ACTIVITY: Please reproduce, exactly and in full, the lines running from the one that contains "velocity 544.3 K" to the end of the entries.

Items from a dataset
Simulation summary

* Ti3Ta2ZrGe2Si (Amm2): DFT-PBEsol R at 589 nm 56.83 %, optical constant n at 589 nm 2.714, optical constant n at 193 nm 2.095, extinction coefficient at 193 nm 2.215
* Ti6C (P-31m): DFT-r2SCAN single-crystal elastic constant C33 249.7 GPa, single-crystal elastic constant C44 71.65 GPa, Poisson's ratio νH in the Hill approximation 0.256, polycrystalline longitudinal sound velocity 7.214 km/s, S-wave velocity of the polycrystalline material 4.130 km/s, θD from the mean sound velocity 544.3 K
* Al3Ru4Ti (Fmmm): MACE-MPA-0 (machine-learned potential) volume per atom 14 Å^3/atom
* GaCu8 (I4/mmm), +1% uniaxial strain along [001]: DFT-r2SCAN electronic density of states near the Fermi level (within about 0.2 eV) 0.308 states/eV per atom, E_strained − E_unstrained 0.232 meV atom⁻¹, uniaxial stress σ (positive in tension) 0.679 GPa
* TlBiCa2S5 (Cmc21), at 6 GPa: DFT-r2SCAN harmonic mean of the directional hole effective masses 0.640 mₑ
* GaCrBr2F (P4/mmm), spins ferromagnetic: DFT-PBEsol volume per atom 21 Å^3/atom
* C10H8ClP3 (P-1): DFT (LDA) harmonic mean of the directional hole effective masses 1.883 mₑ
* Mo3Ru (P21/m), at 6 GPa: DFT-r2SCAN electronic density of states near the Fermi level (within about 0.2 eV) 0.847 states/eV per atom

WORKED SOLUTION:
* Ti6C (P-31m): DFT-r2SCAN single-crystal elastic constant C33 249.7 GPa, single-crystal elastic constant C44 71.65 GPa, Poisson's ratio νH in the Hill approximation 0.256, polycrystalline longitudinal sound velocity 7.214 km/s, S-wave velocity of the polycrystalline material 4.130 km/s, θD from the mean sound velocity 544.3 K
* Al3Ru4Ti (Fmmm): MACE-MPA-0 (machine-learned potential) volume per atom 14 Å^3/atom
* GaCu8 (I4/mmm), +1% uniaxial strain along [001]: DFT-r2SCAN electronic density of states near the Fermi level (within about 0.2 eV) 0.308 states/eV per atom, E_strained − E_unstrained 0.232 meV atom⁻¹, uniaxial stress σ (positive in tension) 0.679 GPa
* TlBiCa2S5 (Cmc21), at 6 GPa: DFT-r2SCAN harmonic mean of the directional hole effective masses 0.640 mₑ
* GaCrBr2F (P4/mmm), spins ferromagnetic: DFT-PBEsol volume per atom 21 Å^3/atom
* C10H8ClP3 (P-1): DFT (LDA) harmonic mean of the directional hole effective masses 1.883 mₑ
* Mo3Ru (P21/m), at 6 GPa: DFT-r2SCAN electronic density of states near the Fermi level (within about 0.2 eV) 0.847 states/eV per atom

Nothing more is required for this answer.